_What the task asks_:
Take the lines from the beginning of the data below through the line holding "# Learned estimates" and return exactly those.

(Data extracted from a collection)
******

intermetallic Zr2Cd3 (I4/mmm, no. 139) | ML-DFT (r2SCAN) | bulk modulus 84 GPa
intermetallic MnMg3(110) (P4/nmm, no. 129) | ML-DFT (r2SCAN) | workfunction 3.8 eV
film of fcc Pt(110) on stannite Ag2ZnSnS4(110) | ML-r2SCAN+rVV10 (remark: this method failed a lab check) | work per unit area to separate the interface into two free surfaces 2.2 J m⁻²
PbZr0.75Hf0.25O3/BaZrO3 heterojunction, strained to KTaO3 (001) | an ML model of a dielectric-dependent hybrid + SOC (remark: this method failed a lab check) | conduction band offset of the second layer with respect to the first layer 1.1 eV
ZnGdB5O10 (P2_1/c, no. 14) | ML-DFT (r2SCAN) | effective hole mass 12 m₀
tantalum molybdenum selenide Ta5MoSe4 (Cmmm, no. 65), (010) face | ML-DFT-LDA | γ_surf 0.3 J m⁻²
Mg (Im-3m, no. 229), dilute solid solution of silicon | ML-DFT (r2SCAN) | solution energy relative to the elemental solute 0.1 eV
YAg2InO4 (P-3m1), Ag on In's site | ML-hybrid DFT (HSE06) (remark: further charges may be stable) | ε(+1/0) − Ev 0.1 eV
# Learned estimates of DFT results for known or invented materials (not simulated directly)

* TiRe in contact with ZnO(0001): ML-r2SCAN with HSE06 band edges (remark: this method failed a lab check) n-type SBH -0.75 eV
* Ru2B3 on 4H-SiC(0001): ML-r2SCAN with HSE06 band edges (remark: this method failed a lab check) n-type SBH 1.36 eV
* W in contact with AlN(10-10): ML-r2SCAN with HSE06 band edges (remark: this method failed a lab check) n-type SBH 2.67 eV
* Nb5Si3 in contact with 4H-SiC(0001): ML-r2SCAN with HSE06 band edges (remark: this method failed a lab check) n-type SBH 1.27 eV
* Mg3La in contact with AlGaN2(0001): ML-r2SCAN with HSE06 band edges (remark: this method failed a lab check) n-type SBH 0.90 eV
* CoSn2 in contact with Ge(001): ML-r2SCAN with HSE06 band edges (remark: this method failed a lab check) n-type SBH 0.66 eV
* ZrRuSi on Ge(111): ML-r2SCAN with HSE06 band edges (remark: this method failed a lab check) n-type SBH 0.48 eV
* Ir2Si on c-BN(110): ML-r2SCAN with HSE06 band edges (remark: this method failed a lab check) n-type SBH 3.09 eV
* La2Sb in contact with ZnO(10-10): ML-r2SCAN with HSE06 band edges (remark: this method failed a lab check) n-type SBH -0.29 eV
* WGe2 on Si(111): ML-r2SCAN with HSE06 band edges (remark: this method failed a lab check) n-type SBH 0.56 eV
* Ru2Si in contact with 3C-SiC(001): ML-r2SCAN with HSE06 band edges (remark: this method failed a lab check) n-type SBH 0.62 eV
* Y5Ge3 in contact with Si(110): ML-r2SCAN with HSE06 band edges (remark: this method failed a lab check) n-type SBH 0.32 eV
* TaSn2 in contact with Ga2AsSb(001): ML-r2SCAN with HSE06 band edges (remark: this method failed a lab check) n-type SBH 0.23 eV
* RuB2 in contact with ZnO(000-1): ML-r2SCAN with HSE06 band edges (remark: this method failed a lab check) n-type SBH -0.01 eV
* WC on Si(110): ML-r2SCAN with HSE06 band edges (remark: this method failed a lab check) n-type SBH 0.42 eV
* Hf2Ni on AlGaN2(000-1): ML-r2SCAN with HSE06 band edges (remark: this method failed a lab check) n-type SBH 1.35 eV
* Hf5Ga3 in contact with Si(110), with Be segregated at the interface: ML-r2SCAN with HSE06 band edges (remark: this method failed a lab check) n-type SBH 0.38 eV
* TaPt3 in contact with α-Ga2O3(0001): ML-r2SCAN with HSE06 band edges (remark: this method failed a lab check) n-type SBH 0.94 eV
* HfGe in contact with diamond(001): ML-r2SCAN with HSE06 band edges (remark: this method failed a lab check) n-type SBH 3.87 eV
* V3Si on H-terminated diamond(110): ML-r2SCAN with HSE06 band edges (remark: this method failed a lab check) n-type SBH 4.91 eV
* LuB2 on diamond(110): ML-r2SCAN with HSE06 band edges (remark: this method failed a lab check) n-type SBH 4.18 eV
* CoSn2 in contact with Si(111), with Sb segregated at the interface: ML-r2SCAN with HSE06 band edges (remark: this method failed a lab check) n-type SBH 0.42 eV
* TaRu in contact with SiGe(001): ML-r2SCAN with HSE06 band edges (remark: this method failed a lab check) n-type SBH 0.72 eV
* W2B on ZnSe(001): ML-r2SCAN with HSE06 band edges (remark: this method failed a lab check) n-type SBH 1.33 eV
| crystal | space group | functional | estimated least direct gap [eV] |
|---|---|---|---|
| Se2SO3F6 | P1 | ML-HSE06 | 5.45 |
| HfYLiS4 | Imma | ML-r2SCAN+rVV10 | 1.65 |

Estimates, from a fitted model

compound | ML-estimated refractive index
Gd6Ti4GeO18: 2.27
NaPrSe2O8: 1.73
IrPb2O6: 2.58
Er9Ge4HS6O15: 2.15
NaS2NCl2O4 [P2_1/c, no. 14]: 1.63
Cs3Ga3As4: 2.95
Rb2PdCl4: 1.64
NaIO2 [C2/c]: 1.82
Ca2MgGe2O7 [P-421m]: 1.69
Ba0.4416Sr0.175Cd0.273Pb0.1104F2: 1.55
La2S2O: 2.44
BrAuC2N2: 1.91
Sr3Y2Os3Se3O21: 2.01
Ce8Ge8PbS6O23: 2.04
Hf0.59Y0.41O1.9: 2.02
COW: 3.04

Predictions of a model fitted to DFT (not first-principles results):

Task: estimate the ML-DFT (r2SCAN) result for Ta2O14S3 (Pna21, No. 33) (temperature: 300).
Answer: lattice contribution to the thermal conductivity at 300 K (directional average, single isotope per element, r2SCAN + BTE) 0.83 W/m·K

Task: estimate the ML-HSE06+SOC result for the In0.5625Ga0.4375As0.9375P0.0625–In0.125Al0.125Ga0.75As heterointerface (substrate: GaAs(001)) (remark: this method failed a lab check).
Answer: valence band offset ΔE_v (positive if lower in In0.125Al0.125Ga0.75As) 0.19 eV

Task: estimate the ML-r²SCAN+rVV10 result for FeLa8Sb5 (I-4, No. 82).
Answer: plasma energy 1.27 eV

Q: What does ML-r²SCAN+rVV10 give for melt-quenched amorphous Si0.65B0.25Sr0.1O1.78 (remark: a learned potential made the glass)?
A: The density ρ is 2.42 g/cm³.

Task: estimate the ML-r²SCAN+rVV10 result for ordered HfPtSn0.5Ge0.5 (P4332, No. 212) (T/K = 300).
Answer: k_L (no isotope scattering) 12.2 W/m·K

Q: What does ML-DFT (PBEsol) give for the ZnIr12Cr3(100) surface (P4/mmm, No. 123)?
A: The γ_surf is 3.03 J/m².

Task: estimate the ML-DFT (r2SCAN) result for C13H22O2 (P21, No. 4).
Answer: r2SCAN electronic dielectric constant 2.42

Q: What does ML-HSE06, on the structure from r²SCAN+U give for VZr7Ba8O24 (I4/mmm, No. 139)?
A: The high-frequency dielectric constant is 4.37.

Q: What does ML-r²SCAN, from the Fermi surface give for CrAl5 (I4/mcm)?
A: The mean plasma frequency is 3.10 eV.

Q: What does ML-r²SCAN+rVV10 give for Zn5H4BrNO (Pna21, No. 33)?
A: The conduction-band effective mass is 0.32 m_e.

Task: estimate the ML-r²SCAN+U+rVV10 result for FeF4 (P21/c, No. 14) (remark: without LO-TO splitting).
Answer: top zone-centre optical mode 759 cm-1

Task: estimate the ML-DFT (r2SCAN) result for BiAl3Ho6O2 (P-3, No. 147).
Answer: plasma energy 2.01 eV

Task: estimate the ML-r²SCAN+rVV10 result for ordered RbSr0.25Ca0.75BrCl2 (Im-3m, No. 229).
Answer: conduction-band effective mass 0.42 m_e

Task: estimate the ML-DFT (r2SCAN) result for the Pb3Ca2O8(110) surface (C2/m, No. 12) (from the bulk band edges).
Answer: ionisation energy 6.68 eV

Q: What does ML-r²SCAN+rVV10 give for amorphous In64Y36 oxide (remark: a learned potential made the glass)?
A: The formation energy per atom is -2.51 eV/atom.

Task: estimate the ML-r²SCAN+U result for Cr2MnCsO8 (P-1, No. 2).
Answer: valence-band hole effective mass 8.7 m_e

Task: estimate the ML-r²SCAN+U+rVV10 result for wolframite-type W2ScNaO8.
Answer: predicted band gap 3.93 eV

Q: What does ML-hybrid DFT (HSE06) give for melt-quenched amorphous lanthanum silicon yttrium oxynitride (Si/(La+Si+Y) = 0.27, Y/(La+Si+Y) = 0.04, N/(N+O) = 0.24) (remark: a learned potential made the glass)?
A: The predicted electronic band gap taking tail states into account is 3.86 eV.

Task: estimate the ML-DFT (r2SCAN) result for TaCu16P15N32 (I-4, No. 82).
Answer: E_f -0.29 eV/atom

Task: estimate the ML-r²SCAN+rVV10 on a learned potential's paths result for Ca migration by the vacancy mechanism in CaSn2Ge2Se5 (P1) (charge: 2, path: the easiest).
Answer: diffusion energy barrier 1.22 eV

Q: What does ML-HSE06+D3 give for RbNaLiCuS2 (P3m1)?
A: The predicted band gap is 2.49 eV.

Q: What does ML-r²SCAN+rVV10 with HSE06 band edges give for the trigonal Te (10-10)/tetragonal KInTe2 (211) heterojunction?
A: The valence band offset ΔE_v (positive if lower in KInTe2) is 0.55 eV.

Task: estimate the ML-r²SCAN+rVV10 result for Mg2SnBi (P1).
Answer: E_f -0.17 eV/atom

Q: What does ML-DFT (r2SCAN) give for rhenium in nickel at 750 K?
A: The ΔG_seg at grain boundaries is -0.16 eV.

Compound	Functional	Remark	ΔVth [V]
(Al,Ba)Ox-inserted amorphous SiO2/HfO2 (inserted cations: 75% Al, 25% Ba)	ML-r²SCAN	a learned potential made the glass; this method failed a lab check; the HfO2 is largely crystalline	-0.40
SiO2/HfO2 (amorphous, oxide dipole layer with C/Nb = 50/50, C + Nb dose: 3.6×10¹⁴ atoms/cm²)	ML-r²SCAN	a learned potential made the glass; this method failed a lab check; the HfO2 is largely crystalline	-0.35
amorphous SiO2/HfO2 with an oxide layer of 50% Li and 50% Ta	ML-r²SCAN	a learned potential made the glass; this method failed a lab check; the HfO2 is largely crystalline	-0.63
amorphous SiO2/HfO2 with an oxide layer of 75% Ba and 25% Ge	ML-r²SCAN	a learned potential made the glass; this method failed a lab check; the HfO2 is largely crystalline	-1.13
stack with Y oxide between amorphous SiO2 and amorphous HfO2 at a coverage of 10.9×10¹⁴ cations/cm²	ML-r²SCAN	a learned potential made the glass; this method failed a lab check; the HfO2 is largely crystalline	-0.39
(Nd,Sr)Ox-inserted amorphous SiO2/HfO2 (inserted cations: 75% Nd, 25% Sr)	ML-r²SCAN	a learned potential made the glass; this method failed a lab check; the HfO2 is largely crystalline	-0.77
amorphous SiO2/HfO2 with an oxide layer of 75% Ce and 25% Rb	ML-r²SCAN	a learned potential made the glass; this method failed a lab check; the HfO2 is largely crystalline	-0.74
(W,Be)Ox-inserted amorphous SiO2/HfO2 (inserted cations: 75% W, 25% Be)	ML-r²SCAN	a learned potential made the glass; this method failed a lab check; the HfO2 is largely crystalline	-0.08
(Ta,Th)Ox-inserted amorphous SiO2/HfO2 (inserted cations: 50% Ta, 50% Th)	ML-r²SCAN	a learned potential made the glass; this method failed a lab check; the HfO2 is largely crystalline	-0.25
(Mg,Sc)Ox-inserted amorphous SiO2/HfO2 (inserted cations: 75% Mg, 25% Sc)	ML-r²SCAN	a learned potential made the glass; this method failed a lab check; the HfO2 is largely crystalline	-0.31
stack with Sc oxide between amorphous SiO2 and amorphous HfO2 at a coverage of 10.9×10¹⁴ cations/cm²	ML-r²SCAN	a learned potential made the glass; this method failed a lab check; the HfO2 is largely crystalline	-0.12
(Ba,Na)Ox-inserted amorphous SiO2/HfO2 (inserted cations: 75% Ba, 25% Na)	ML-r²SCAN	a learned potential made the glass; this method failed a lab check; the HfO2 is largely crystalline	-1.45
(Cs,La)Ox-inserted amorphous SiO2/HfO2 (inserted cations: 50% Cs, 50% La)	ML-r²SCAN	a learned potential made the glass; this method failed a lab check; the HfO2 is largely crystalline	-1.35
(Dy,Cs)Ox-inserted amorphous SiO2/HfO2 (inserted cations: 75% Dy, 25% Cs)	ML-r²SCAN	a learned potential made the glass; this method failed a lab check; the HfO2 is largely crystalline	-0.74
SiO2/HfO2 (amorphous, oxide dipole layer with B/P = 50/50, B + P dose: 3.6×10¹⁴ atoms/cm²)	ML-r²SCAN	a learned potential made the glass; this method failed a lab check; the HfO2 is largely crystalline	-0.36
amorphous SiO2/HfO2 with an oxide layer of 50% Cs and 50% Ti	ML-r²SCAN	a learned potential made the glass; this method failed a lab check; the HfO2 is largely crystalline	-1.13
Neural-network predictions

Fe₃GeNbSc (P6₃mc)
functional: ML-DFT (r2SCAN)
plasma frequency: 1.87 eV

Al₁₄NdSc₇Sn₂ (P4̄m2), (001) slab
functional: ML-DFT (r2SCAN)
work function: 3.58 eV

HgHf3O7 (Cc)
functional: ML-hybrid DFT (HSE06)
static permittivity: 29.2

Cu₆Si₅ (P2₁/m), (102̄) slab
functional: ML-DFT (r2SCAN)
work function: 4.65 eV

Hf5Sn4 (P63/mcm), (10-10) surface
functional: ML-RPBE
adsorption energy of H by RPBE: -1.08 eV

BiH₁₂N₁₂O₃ (P1̄)
functional: ML-hybrid DFT (HSE06)
predicted band gap: 3.64 eV

Ru(0001) on Ca-ended CaTiO3(010) (orthorhombic perovskite structure)
functional: ML-r²SCAN+rVV10 with HSE06 band edges
electron barrier: 1.05 eV

CrFeSb₂Sr (P1)
functional: ML-DFT (r2SCAN)
shear modulus: 23.8 GPa

C12H11NO2P (P-1)
functional: ML-r²SCAN+rVV10
mean electron mass: 6.5 m_e

interface of β-(In₀.₂₅Ga₀.₇₅)₂O₃ with β-(Al₀.₇₅In₀.₂₅)₂O₃, strained to β-AlGaO₃ (001)
functional: an ML model of a dielectric-dependent hybrid with spin–orbit coupling
remark: this method failed a lab check
hole barrier from the first layer into the second: 0.40 eV

ZrBi/6H-SiC(0001̄)
functional: ML-r²SCAN with HSE06 band edges
remark: this method failed a lab check
electron barrier: 1.22 eV

anti-rutile-type Ti₂N(111)–Au(111) interface
functional: ML-r²SCAN+rVV10
remark: this method failed a lab check
work of separation: 2.73 J/m²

******

_Response to the exercise_:
intermetallic Zr2Cd3 (I4/mmm, no. 139) | ML-DFT (r2SCAN) | bulk modulus 84 GPa
intermetallic MnMg3(110) (P4/nmm, no. 129) | ML-DFT (r2SCAN) | workfunction 3.8 eV
film of fcc Pt(110) on stannite Ag2ZnSnS4(110) | ML-r2SCAN+rVV10 (remark: this method failed a lab check) | work per unit area to separate the interface into two free surfaces 2.2 J m⁻²
PbZr0.75Hf0.25O3/BaZrO3 heterojunction, strained to KTaO3 (001) | an ML model of a dielectric-dependent hybrid + SOC (remark: this method failed a lab check) | conduction band offset of the second layer with respect to the first layer 1.1 eV
ZnGdB5O10 (P2_1/c, no. 14) | ML-DFT (r2SCAN) | effective hole mass 12 m₀
tantalum molybdenum selenide Ta5MoSe4 (Cmmm, no. 65), (010) face | ML-DFT-LDA | γ_surf 0.3 J m⁻²
Mg (Im-3m, no. 229), dilute solid solution of silicon | ML-DFT (r2SCAN) | solution energy relative to the elemental solute 0.1 eV
YAg2InO4 (P-3m1), Ag on In's site | ML-hybrid DFT (HSE06) (remark: further charges may be stable) | ε(+1/0) − Ev 0.1 eV
# Learned estimates of DFT results for known or invented materials (not simulated directly)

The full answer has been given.